**Exercise requirements**
Across the whole listing, state how many lines include "termination". Add nothing to that number.

**Source material**

r2SCAN meta-GGA gives the 24 In atoms in amorphous InGaZnO4 (cooled at 270 K/ps) (defect-free, quenched sample 6) (remark: not checked against measurements; a learned potential made the glass) a standard deviation of the initial-state In 1s core-level shift across atoms of 0.29 eV, a lowest initial-state In 1s BE shift relative to the site average of -0.66 eV and a maximum initial-state In 1s CLS (site BE minus the atoms' mean BE) of 0.57 eV.
ωB97M-V//ωB97X-D3(BJ) predicts that the gas-phase dissociative ionization e⁻ + PdMe2 → PdMe⁺ + CH3 + 2 e⁻ (remark: not checked against measurements) has a thermodynamic threshold (T = 0 K) of 9.84 eV.
r2SCAN+rVV10//rev-vdW-DF2 gives CH3C(CH2)CCH adsorbate on Ru/Si-terminated RuSi(110) in the CsCl structure (remark: the same calculation in rev-vdW-DF2 missed its lab check on binding energies) a Gibbs free energy change on adsorption (harmonic) at 200 °C and 10 Pa of -1.15 eV, a Gibbs free energy change on adsorption (harmonic) at 300 °C and 10 Pa of -0.83 eV and a Gibbs free energy change on adsorption (harmonic) at 400 °C and 10 Pa of -0.51 eV.
r2SCAN+rVV10 predicts that wurtzite GaN with Gd on 33.3% of the cation sites ((0001) film at +1% biaxial strain, one quasi-random Ga32Gd16N48 cell) has a mean in-plane Born effective charge of Ga (plane normal to c) of 2.75 e, an average Born effective charge of Ga along the c axis of 2.80 e, a mean in-plane Born effective charge of Gd (plane normal to c) of 3.19 e, an average Born effective charge of Gd along the c axis of 3.50 e, a mean in-plane Born effective charge of N (plane normal to c) of -2.89 e and an average Born effective charge of N along the c axis of -3.03 e.
transition-state theory with Eckart tunneling on ωB97M-V//ωB97X-D3(BJ) gives gas-phase SiH2Cl2 activation by Ni(CO)3 through oxidative addition to yield Ni(SiH2Cl)Cl(CO)3 (remark: this method missed its lab check on rates; may be far slower at low pressure) a log10 of the per-collision reaction probability at 100 °C in the high-pressure limit of -20.3, a log10 of the per-collision reaction probability at 200 °C in the high-pressure limit of -17.2, a log10 of the per-collision reaction probability at 300 °C in the high-pressure limit of -15.2 and a log10 of the per-collision reaction probability at 400 °C in the high-pressure limit of -13.7.
LDA on rescaled PBEsol geometries gives the [1-11]-oriented step edge on the (110) face of MoSi2 (C11b structure, unreconstructed, one layer high, from the vicinal (4 3 -1) surface with terraces 13.7 Å wide, lowest-energy edge termination in PBEsol at midway chemical potentials, whose least coordinated atom is Si with 5 neighbours, stoichiometric) (remark: such dipoles came out smaller than the few measured ones) a step dipole moment per repeat unit (positive when it reduces the work function) of -0.128 D.
ωB97M-V//ωB97X-D3(BJ) gives gaseous Ru(CO)3(NH3)⁺ (cation of: amminetricarbonylruthenium) a spin multiplicity of the lowest electronic state of 2.
r2SCAN meta-GGA predicts that an O atom (bonded to 1 In and 2 Ga; 3.63 Å from the defect) at interstitial H (charge +1; as a hydroxyl; nearest metals Ga at 2.3 Å, Zn at 2.4 Å, Ga at 2.5 Å, Zn at 2.7 Å and Ga at 2.9 Å) in amorphous In-Ga-Zn oxide (In:Ga:Zn = 1:2:1) (remark: not checked against measurements; a learned potential made the glass; without the cell's charged background, about 0.2 eV higher per unit of positive charge; with the core hole its sign may differ) has an O 1s binding energy shift without final-state effects, relative to the O average in the defect-free film of -0.26 eV and an initial-state O 1s core-level binding energy shift relative to the same atom in the defect-free structure of 0.09 eV.
PBE0-D3(BJ) predicts that the gas-phase reaction Si(iBu)4 → SiH(iBu)3 + Me2C=CH2 (remark: not checked against measurements) has a ΔH‡ (298 K), one step of 323.4 kJ mol⁻¹ and a one-step entropy change on activation at 298 K and 1 bar of 6 J/(mol K).
CCSD(T)//ωB97X-D3(BJ) predicts that cleavage of the Mo(CO)3–H bond in gas-phase MoH(CO)3 (remark: not checked against measurements) has a bond dissociation energy (BDE) at 0 K of 1.66 eV.
r2SCAN+rVV10 gives Ti_6 on TiN(111) with the next N plane completely substituted by O (unreacted with the surface) (remark: this method missed its lab check; its magnetic state differs between methods; an idealized termination) an energy of the heaped or upright form less the flat-lying form of 0.28 eV.
PBEsol with a finer k-mesh on r2SCAN+rVV10 geometries gives the TiC/AlN/TiC stack in short circuit ((0001)-oriented wurtzite film, Ti-terminated (111) electrodes) (8 cation planes thick, rock-salt TiC strained to fit the film, abrupt single-domain model) (remark: the same calculation in r2SCAN+rVV10 missed its lab check; includes any change in the interface's bonding) a change in electron barrier height on polarisation reversal (pointing away from the electrode minus towards it) of -0.73 eV.
rev-vdW-DF2 predicts that *TaI2 → *TaI + *I on TaSi2(10-12) (Si-terminated) (remark: this method missed its lab check; the surface itself rearranges) has an activation energy from the adsorbed reactant of 0.27 eV.
HISS predicts that Se on O's site in monoclinic HfO2 in P21/c (on the O site with 4 Hf neighbours at a mean 2.20 Å, net spin 0 μB at charge +4 and 1 μB at charge +3, in a metastable form at charge +3) (remark: it has rearranged away from the named sites; one charge is never the lowest (negative U); an unsure charge correction; the host also self-traps holes; such values missed their lab check) has a full width at half maximum of the emission band at 0 K for hole capture at charge +3 of 0.61 eV.
r2SCAN meta-GGA predicts that an H interstitial near where pseudomorphic Al0.25Ga0.75As meets the (001) face of GaAs (5.6 Å into the Al0.25Ga0.75As from interface 1, bonded to 1 As + 1 Ga at charge +1, bonded to 1 Al at charge -1) (remark: one site in one model; a metastable level in HSE06; the same calculation in HSE06 missed its lab check) has a thermodynamic charge transition level ε(0/-1) referenced to the GaAs valence band maximum of 0.04 eV.
DFT-LDA gives perovskite SrTiO3 with 1 In for Ti and 1 Ta for Ti in 8 formula units (lowest arrangement found, stress-free, space group Cm, pseudocubic axes a ≤ b ≤ c) (remark: the same calculation in r2SCAN+rVV10 missed its lab check; functionals give different space groups; the cell is polar, so this may be a frozen ferroelectric's response; omits the quantum motion that keeps real SrTiO3 non-polar) a frequency of the soft mode polarized along a of 144 cm⁻¹, an ω_soft (E ∥ b) of 32 cm⁻¹, a wavenumber of the soft transverse optical phonon polarised along c of 32 cm⁻¹, a soft-mode fraction of the ionic dielectric constant along a of 0.21, a soft-mode dielectric strength normalised to the sum over all polar phonons (E ∥ b) of 0.58 and a fraction of the c-axis ionic permittivity due to the soft mode of 0.58.
LAK on r2SCAN geometries gives an H atom (neighbours In at 1.71 Å (which has 4 O), Zn at 1.84 Å (3 O); nearest O at 2.58 and 2.58 Å; H at 2.23 Å) at an O vacancy holding two H (charge 0; as two H on metals; the missing O was bonded to 2 In and 2 Zn; nearest metals Zn at 2.1 Å, Zn at 2.2 Å, In at 2.2 Å, In at 2.5 Å and Zn at 3.5 Å) in amorphous In-Ga-Zn oxide (In:Ga:Zn = 1:1:2) (remark: such values missed their lab check, which had only other elements; a learned potential made the glass) a C_Q (e²qQ/h) of ²H of 0.090 MHz and a quadrupolar asymmetry of 0.07.
PBE0-D3(BJ)/SMD//B3LYP-D4 gives the aqueous cleavage of the In-O bond of In(OH)2(H2O)-OIn(OH)2(H2O) (a cluster model of In2O3) by HF2⁻ (3 further explicit waters, etchant at 1 mol/L, a path on which the metal first binds the new group) (remark: this method missed its lab check; the change with temperature is unreliable; the metal has fewer neighbors than in many solids, so may react far more easily than its film; the metal may hold too few waters; ωB97M-V's barriers on metals are below measured ones; forms with a further bridge, which can be much lower, were left out) a log10 of the Eyring rate constant per bond (s⁻¹) at 80 °C and 1 M etchant of 8.6.
HSE06 on r2SCAN geometries gives a Ga atom (bonded to 4 O; 3.82 Å from the defect) at an O vacancy holding two H (charge +2; as one H on metal and a hydroxyl; the missing O was bonded to 2 Ga and 1 Zn; nearest metals Ga at 1.4 Å, Zn at 1.9 Å, Ga at 2.3 Å, Zn at 3.6 Å and Zn at 3.6 Å) in amorphous Ga-Zn oxide (Ga:Zn = 1:5) (remark: such values missed their lab check; a learned potential made the glass; includes a lasting rearrangement of the glass) a NQCC C_Q for Ga-71 of 16.4 MHz.
HSE06 hybrid DFT predicts that an As dangling bond (backed by one As, one Ga and one In) with O in place of the As near the interface of Al2O3 on As-terminated In0.5Ga0.5As(001) (0.9 Å into the In0.5Ga0.5As from interface 1, the upper As-terminated (001) face of In0.5Ga0.5As against Al2O3) (remark: one site in one model) has a spin-only total magnetic moment of the supercell, charge state 0 of 0.00 μ_B, a distance from the O atom to its nearest bonded neighbor, As, in the 0 charge state of 1.793 Å and a q_IAO(O), charge state 0 of -0.84 e.
ωB97M-V//ωB97X-D3(BJ) gives gaseous ZnEt(OH) (name: ethyl(hydroxo)zinc) (remark: the ion is at best metastable) a Zn(4s) character of the attached electron's orbital at the anion's equilibrium geometry of 35 %, a C(2p) character of the attached electron's orbital at the anion's equilibrium geometry of 9 %, an O(2p) character of the attached electron's orbital at the anion's equilibrium geometry of 5 %, a C(2s) character of the attached electron's orbital at the anion's equilibrium geometry of 4 %, a share of the attached electron's orbital in the relaxed anion not accounted for by the isolated atoms' occupied shells of 43 % and an RMS radius of the excess-electron orbital in the relaxed anion of 2.8 Å.
r2SCAN meta-GGA gives a Ga atom (bonded to 4 O; 3.89 Å from the defect) at an O vacancy (charge 0; the missing O was bonded to 2 In and 1 Ga; nearest metals In at 1.7 Å, In at 2.3 Å, Ga at 2.4 Å, Ga at 3.1 Å and Zn at 3.5 Å) in amorphous indium gallium zinc oxide with an atomic ratio of In:Ga:Zn = 3:1:2 (remark: such values missed their lab check; a learned potential made the glass; it may ionize in a larger cell) a NQCC C_Q for Ga-71 of 18.7 MHz and a quadrupolar asymmetry of 0.31.
B2GP-PLYP-D3(BJ)//ωB97X-D3(BJ) gives the gas-phase ion-pair formation e⁻ + PbMe → Pb⁺ + CH3⁻ + e⁻ (remark: not checked against measurements) a thermodynamic threshold (T = 0 K) of 8.57 eV.
a collision-limit estimate on ωB97M(2)//PBE0-D3(BJ) predicts that the gas-phase reaction Sn(NH2)2 → Sn(NH2) + NH2 (remark: not checked against measurements) has a maximum possible log10 k∞ at 200 °C, k∞ in s⁻¹ of -18.0, a maximum possible log10 k∞ at 300 °C, k∞ in s⁻¹ of -11.9 and a maximum possible log10 k∞ at 400 °C, k∞ in s⁻¹ of -7.6.
rev-vdW-DF2//r2SCAN+rVV10 predicts that tetrakis(dimethylamido)hafnium adsorbed on a full inhibitor layer of hexafluoroacetylacetone (enol) (bound by Hhfac → C5HO2F6* + ½ H2; 2.7 per nm²) on clean Cu(111) surface (1.48 nm² cell) (remark: not checked against measurements) has a molecular adsorption energy (negative if bound) of -0.50 eV.
RPBE//r2SCAN+rVV10 gives the reaction Si-H* + Sn(NMe2)4 → Si-Sn(NMe2)3* + HNMe2 (ligand exchange on a hydrogen-ended surface) on Si(100)-(2×1), with one H on each dimer atom (1.18 nm² cell) (remark: not checked against measurements) an activation barrier from the adsorbed state of 0.30 eV, an energy of the transition state above the separated reactants of 0.97 eV, a barrier for the back reaction of the adsorbed products of 0.62 eV and an overall energy barrier including desorption (largest rise from any state to a later one) of 1.01 eV.
RPBE//rev-vdW-DF2 predicts that the elementary reaction Ir(acac)3(ads) → Ir(acac)2(ads) + acac(ads) on the Ir(111) surface (acac: acetylacetonate) (remark: the barrier may be far too high, as the path may not begin at the reactant's lowest pose; DFT didn't follow the whole path) has a transition-state energy referenced to the vapor-phase reactant of 2.80 eV.
DD-PBE0 on HSE06 geometries predicts that a zirconium dopant on a silicon site paired with a missing oxygen atom (ZrSi–VO) in quartz (SiO2) in P3221 (charge -1, spin 1/2, about C1 symmetry, nucleus: Si with 4 O at 1.58 to 1.63 Å, 3.27 Å from the atom with the most spin) (remark: the isotropic part lacks core polarization) has an isotropic hyperfine constant a(²⁹Si) of -19.8 MHz and an anisotropic HF interaction constant b for ²⁹Si (defined by A∥ = a + 2b) of -1.09 MHz.
r2SCAN meta-GGA predicts that an O atom (neighbours Ga at 1.85 Å (which has 4 O), Zn at 1.94 Å (4 O), Zn at 2.08 Å (4 O), Zn at 2.24 Å (4 O); 2.65 Å from the defect) at interstitial H (charge -1; as H on metal; nearest metals Zn at 1.6 Å, Zn at 1.7 Å, Zn at 2.9 Å, Ga at 3.0 Å and Zn at 3.2 Å) in amorphous gallium zinc oxide with an atomic Ga:Zn ratio of 1:2 (remark: not checked against measurements; a learned potential made the glass; usually not the lowest form at this charge; without the cell's charged background, about 0.2 eV higher per unit of positive charge; with the core hole its sign may differ) has an O 1s binding energy shift without final-state effects, relative to the O average in the defect-free film of 0.10 eV and an initial-state O 1s core-level binding energy shift relative to the same atom in the defect-free structure of -0.57 eV.
B2GP-PLYP-D3(BJ)//ωB97X-D3(BJ) gives the gas-phase dissociative electron attachment e⁻ + InMe2(SiCl3) → InMe2 + SiCl3⁻ (remark: not checked against measurements) a thermodynamic threshold (T = 0 K) of -0.01 eV.
r2SCAN molecular dynamics predicts that one impact of a neutral 50 eV Ar atom on amorphous Si3N4 with NH2 and NH (rearranged configuration) (incident along the normal, on a line that passes 1.12 Å from N 4.2 Å below the top and 0.41 Å from Si 5.2 Å below the top, slab at 0 K) (remark: not checked against measurements; one trajectory, not a mean; a learned potential made the glass) has a final count N_broken of broken slab bonds of 0.00.
PBEsol (partly with r2SCAN force constants) + T-matrix and Boltzmann transport predicts that a gallium dopant on an aluminum site (GaAl) in B3 AlP (neutral) (remark: the same calculation in r2SCAN missed its lab check) has a lattice contribution to the thermal conductivity at 300 K with 1 × 10¹⁷ defects per cm³ of 82.6 W m⁻¹ K⁻¹, a lattice thermal conductivity at 300 K for a defect concentration of 1 × 10¹⁸ cm⁻³ of 81.8 W m⁻¹ K⁻¹, a lattice thermal conductivity at 300 K for a defect concentration of 1 × 10¹⁹ cm⁻³ of 75.8 W m⁻¹ K⁻¹, a kph (300 K, defect conc. 1e20 cm⁻³) of 52.7 W m⁻¹ K⁻¹ and a 300 K lattice thermal conductivity at a defect density of 1E21 cm-3 of 23.6 W m⁻¹ K⁻¹.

**Response area**
2